** INSTRUCTIONS TO FOLLOW **
Look through the records and copy each line that has "orthorhombic" in it.

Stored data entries
Calculated properties

r²SCAN gives the (11-20) surface plane of rhombohedral Cu3Al4 (space group R-3m) (5.6 Å film) a mean distance to the nearest neighbour of 2.458 Å, a distance between the film's outermost nuclei of 4.231 Å and a shortest distance between two atoms of 2.411 Å.

r²SCAN gives the (001) surface plane of orthorhombic SrIrIn2 (space group Cmcm) (4.0 Å film) a mean distance to the nearest neighbour of 2.774 Å, a distance between the film's outermost nuclei of 3.090 Å and a shortest distance between two atoms of 2.709 Å.

r²SCAN gives the (001) surface plane of monoclinic Sc4FeBi (space group C2/c) (10.3 Å film) a mean distance to the nearest neighbour of 2.585 Å, a distance between the film's outermost nuclei of 9.463 Å and a shortest distance between two atoms of 2.369 Å.

PBEsol predicts that the (101) surface plane of tetragonal EuRu2As2 (space group I4/mmm) (7.7 Å film) has a mean distance to the nearest neighbour of 2.525 Å, a distance between the film's outermost nuclei of 6.771 Å and a shortest distance between two atoms of 2.348 Å.

r²SCAN gives the (10-10) surface plane of hexagonal HfPdAs (space group P-62m) (11.5 Å film) a mean distance to the nearest neighbour of 2.591 Å, a distance between the film's outermost nuclei of 10.08 Å and a shortest distance between two atoms of 2.457 Å.

HSE06 predicts that the (001) surface plane of orthorhombic ScAsSe (space group Pnma) (4.5 Å film) has a mean distance to the nearest neighbour of 2.562 Å, a distance between the film's outermost nuclei of 3.526 Å and a shortest distance between two atoms of 2.562 Å.

PBEsol gives the (11-20) surface plane of hexagonal InSn (space group P-6m2) (14.6 Å film) a mean distance to the nearest neighbour of 3.174 Å, a distance between the film's outermost nuclei of 13.16 Å and a shortest distance between two atoms of 3.102 Å.

r²SCAN gives the (100) surface plane of orthorhombic SrIn5 (space group Cmmm) (4.7 Å film) a mean distance to the nearest neighbour of 3.229 Å, a distance between the film's outermost nuclei of 3.105 Å and a shortest distance between two atoms of 3.135 Å.

r²SCAN gives the (10-10) surface plane of hexagonal SrPtZn (space group P-62m) (6.3 Å film) a mean distance to the nearest neighbour of 2.772 Å, a distance between the film's outermost nuclei of 5.264 Å and a shortest distance between two atoms of 2.641 Å.

r²SCAN predicts that the (001) surface of Hf2Ta3 (space group C2/m) (14.5 Å film) has a mean distance to the nearest neighbour of 2.793 Å, a distance between the film's outermost nuclei of 13.89 Å and a shortest distance between two atoms of 2.660 Å.

PBEsol gives the (11-20) surface plane of trigonal TlCrOsO6 (space group P312) (5.1 Å film) a mean distance to the nearest neighbour of 1.841 Å, a distance between the film's outermost nuclei of 5.954 Å and a shortest distance between two atoms of 1.569 Å.

rVV10 gives an atomically thin sheet of triclinic In2SiS3 (space group P-1) (2 layers) a mean distance to the nearest neighbour of 2.400 Å, a height between the outermost atoms of 10.18 Å and a mean spacing of the layers of 5.909 Å.

r²SCAN predicts that the (100) surface plane of tetragonal YSc4N5 (space group I4/m) (10.8 Å film) has a mean distance to the nearest neighbour of 2.161 Å, a distance between the film's outermost nuclei of 9.897 Å and a shortest distance between two atoms of 2.002 Å.

r²SCAN predicts that the (110) surface plane of tetragonal Hf2Pt3Pd (space group P4mm) (4.8 Å film) has a mean distance to the nearest neighbour of 2.642 Å, a distance between the film's outermost nuclei of 2.320 Å and a shortest distance between two atoms of 2.622 Å.

PBEsol predicts that a slab model of the (110) surface of AuAg8 (about 12 Å thick ({100} on the underlying cubic axes), with Cd for the outermost Ag) has a mean distance to the nearest neighbour of 2.864 Å, a height between the outermost atoms of 10.41 Å and a distance from a replaced site to the nearest atom of the rest of the film of 2.942 Å.

r²SCAN predicts that the (11-20) surface of Rh3Cu (space group R-3m) (8.0 Å film) has a mean distance to the nearest neighbour of 2.535 Å, a distance between the film's outermost nuclei of 6.459 Å and a shortest distance between two atoms of 2.500 Å.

** ANSWER SPACE **
r²SCAN gives the (001) surface plane of orthorhombic SrIrIn2 (space group Cmcm) (4.0 Å film) a mean distance to the nearest neighbour of 2.774 Å, a distance between the film's outermost nuclei of 3.090 Å and a shortest distance between two atoms of 2.709 Å.
HSE06 predicts that the (001) surface plane of orthorhombic ScAsSe (space group Pnma) (4.5 Å film) has a mean distance to the nearest neighbour of 2.562 Å, a distance between the film's outermost nuclei of 3.526 Å and a shortest distance between two atoms of 2.562 Å.
r²SCAN gives the (100) surface plane of orthorhombic SrIn5 (space group Cmmm) (4.7 Å film) a mean distance to the nearest neighbour of 3.229 Å, a distance between the film's outermost nuclei of 3.105 Å and a shortest distance between two atoms of 3.135 Å.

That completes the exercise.